◆ **EXERCISE AIM**:
Once you find the line with "9. wurtzite GaSb" in the data that follows, repeat it and every line after it exactly, through the line with "11. Mg3PdAu12 (P4/mmm): r2SCAN".

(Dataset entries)

Calculated properties

1. Rb2TiIBr5 (I4mm): r2SCAN+rVV10 ratio of bulk to shear moduli (K/G) 1.95, longitudinal acoustic velocity 2.57 km s⁻¹, shear-wave speed c_s 1.42 km s⁻¹, average acoustic velocity 1.58 km s⁻¹, Debye temperature (Θ_D) 147 K, κ_L,min 0.29 W/(m K)
2. Fe4Co3Rh (P4/mmm): r2SCAN (remark: metallic, and in good metals electrons carry most of the heat) ratio of bulk to shear moduli (K/G) 1.92, longitudinal acoustic velocity 6.23 km s⁻¹, shear-wave speed c_s 3.46 km s⁻¹, average acoustic velocity 3.85 km s⁻¹, Debye temperature (Θ_D) 501 K, κ_L,min 1.4 W/(m K)
3. KN5 (Pnma): r2SCAN ratio of bulk to shear moduli (K/G) 2.39, longitudinal acoustic velocity 3.79 km s⁻¹, shear-wave speed c_s 1.97 km s⁻¹, average acoustic velocity 2.20 km s⁻¹, Debye temperature (Θ_D) 264 K, κ_L,min 0.70 W/(m K)
4. Bi2In4S9 (P21/m): r2SCAN+rVV10 ratio of bulk to shear moduli (K/G) 1.74, longitudinal acoustic velocity 3.50 km s⁻¹, shear-wave speed c_s 2.00 km s⁻¹, average acoustic velocity 2.22 km s⁻¹, Debye temperature (Θ_D) 231 K, κ_L,min 0.51 W/(m K)
5. CaSO3 (Ama2): r2SCAN ratio of bulk to shear moduli (K/G) 2.50, longitudinal acoustic velocity 6.06 km s⁻¹, shear-wave speed c_s 3.10 km s⁻¹, average acoustic velocity 3.47 km s⁻¹, Debye temperature (Θ_D) 429 K, κ_L,min 1.2 W/(m K)
6. HfTe5 (Cmcm): r2SCAN+rVV10 ratio of bulk to shear moduli (K/G) 1.97, longitudinal acoustic velocity 2.51 km s⁻¹, shear-wave speed c_s 1.38 km s⁻¹, average acoustic velocity 1.54 km s⁻¹, Debye temperature (Θ_D) 142 K, κ_L,min 0.28 W/(m K)
7. Lu(CH3ON)2(HCO2)3 (C2): r2SCAN ratio of bulk to shear moduli (K/G) 2.46, longitudinal acoustic velocity 4.78 km s⁻¹, shear-wave speed c_s 2.45 km s⁻¹, average acoustic velocity 2.75 km s⁻¹, Debye temperature (Θ_D) 385 K, κ_L,min 1.2 W/(m K)
8. CaNi5Al7 (Imm2): r2SCAN (remark: metallic, and in good metals electrons carry most of the heat) ratio of bulk to shear moduli (K/G) 1.62, longitudinal acoustic velocity 7.04 km s⁻¹, shear-wave speed c_s 4.10 km s⁻¹, average acoustic velocity 4.54 km s⁻¹, Debye temperature (Θ_D) 564 K, κ_L,min 1.5 W/(m K)
9. wurtzite GaSb (P63mc): r2SCAN+rVV10 ratio of bulk to shear moduli (K/G) 1.60, longitudinal acoustic velocity 4.27 km s⁻¹, shear-wave speed c_s 2.49 km s⁻¹, average acoustic velocity 2.77 km s⁻¹, Debye temperature (Θ_D) 270 K, κ_L,min 0.55 W/(m K); vs experiment: GaSb (F-43m): longitudinal speed of sound = 4.26 km/s (298 K), transverse speed of sound = 2.52 km/s, Debye temperature = 266 K
10. Al2CS (P-4m2): r2SCAN ratio of bulk to shear moduli (K/G) 1.64, longitudinal acoustic velocity 9.10 km s⁻¹, shear-wave speed c_s 5.28 km s⁻¹, average acoustic velocity 5.86 km s⁻¹, Debye temperature (Θ_D) 704 K, κ_L,min 1.8 W/(m K)
11. Mg3PdAu12 (P4/mmm): r2SCAN (remark: metallic, and in good metals electrons carry most of the heat) ratio of bulk to shear moduli (K/G) 5.03, longitudinal acoustic velocity 3.32 km s⁻¹, shear-wave speed c_s 1.32 km s⁻¹, average acoustic velocity 1.49 km s⁻¹, Debye temperature (Θ_D) 172 K, κ_L,min 0.50 W/(m K)
12. CuAgZn2 (P4/mmm): r2SCAN (remark: metallic, and in good metals electrons carry most of the heat) ratio of bulk to shear moduli (K/G) 3.12, longitudinal acoustic velocity 4.36 km s⁻¹, shear-wave speed c_s 2.06 km s⁻¹, average acoustic velocity 2.32 km s⁻¹, Debye temperature (Θ_D) 287 K, κ_L,min 0.81 W/(m K)
13. ordered Ba0.8Ca0.2S (R-3m): r2SCAN+rVV10 ratio of bulk to shear moduli (K/G) 1.76, longitudinal acoustic velocity 4.60 km s⁻¹, shear-wave speed c_s 2.62 km s⁻¹, average acoustic velocity 2.91 km s⁻¹, Debye temperature (Θ_D) 277 K, κ_L,min 0.56 W/(m K)
14. EuFe2Si2 (I4/mmm): r2SCAN (remark: metallic, and in good metals electrons carry most of the heat) ratio of bulk to shear moduli (K/G) 1.40, longitudinal acoustic velocity 5.21 km s⁻¹, shear-wave speed c_s 3.15 km s⁻¹, average acoustic velocity 3.48 km s⁻¹, Debye temperature (Θ_D) 409 K, κ_L,min 1.0 W/(m K)
15. Ca3La3Si4 (Amm2): r2SCAN (remark: metallic, and in good metals electrons carry most of the heat) ratio of bulk to shear moduli (K/G) 1.33, longitudinal acoustic velocity 5.25 km s⁻¹, shear-wave speed c_s 3.21 km s⁻¹, average acoustic velocity 3.55 km s⁻¹, Debye temperature (Θ_D) 351 K, κ_L,min 0.72 W/(m K)
16. Ca10Bi4O3 (I4/mmm): r2SCAN+rVV10 (remark: metallic, and in good metals electrons carry most of the heat) ratio of bulk to shear moduli (K/G) 1.82, longitudinal acoustic velocity 4.05 km s⁻¹, shear-wave speed c_s 2.28 km s⁻¹, average acoustic velocity 2.54 km s⁻¹, Debye temperature (Θ_D) 261 K, κ_L,min 0.57 W/(m K)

◆ **OUTPUT**:
9. wurtzite GaSb (P63mc): r2SCAN+rVV10 ratio of bulk to shear moduli (K/G) 1.60, longitudinal acoustic velocity 4.27 km s⁻¹, shear-wave speed c_s 2.49 km s⁻¹, average acoustic velocity 2.77 km s⁻¹, Debye temperature (Θ_D) 270 K, κ_L,min 0.55 W/(m K); vs experiment: GaSb (F-43m): longitudinal speed of sound = 4.26 km/s (298 K), transverse speed of sound = 2.52 km/s, Debye temperature = 266 K
10. Al2CS (P-4m2): r2SCAN ratio of bulk to shear moduli (K/G) 1.64, longitudinal acoustic velocity 9.10 km s⁻¹, shear-wave speed c_s 5.28 km s⁻¹, average acoustic velocity 5.86 km s⁻¹, Debye temperature (Θ_D) 704 K, κ_L,min 1.8 W/(m K)
11. Mg3PdAu12 (P4/mmm): r2SCAN (remark: metallic, and in good metals electrons carry most of the heat) ratio of bulk to shear moduli (K/G) 5.03, longitudinal acoustic velocity 3.32 km s⁻¹, shear-wave speed c_s 1.32 km s⁻¹, average acoustic velocity 1.49 km s⁻¹, Debye temperature (Θ_D) 172 K, κ_L,min 0.50 W/(m K)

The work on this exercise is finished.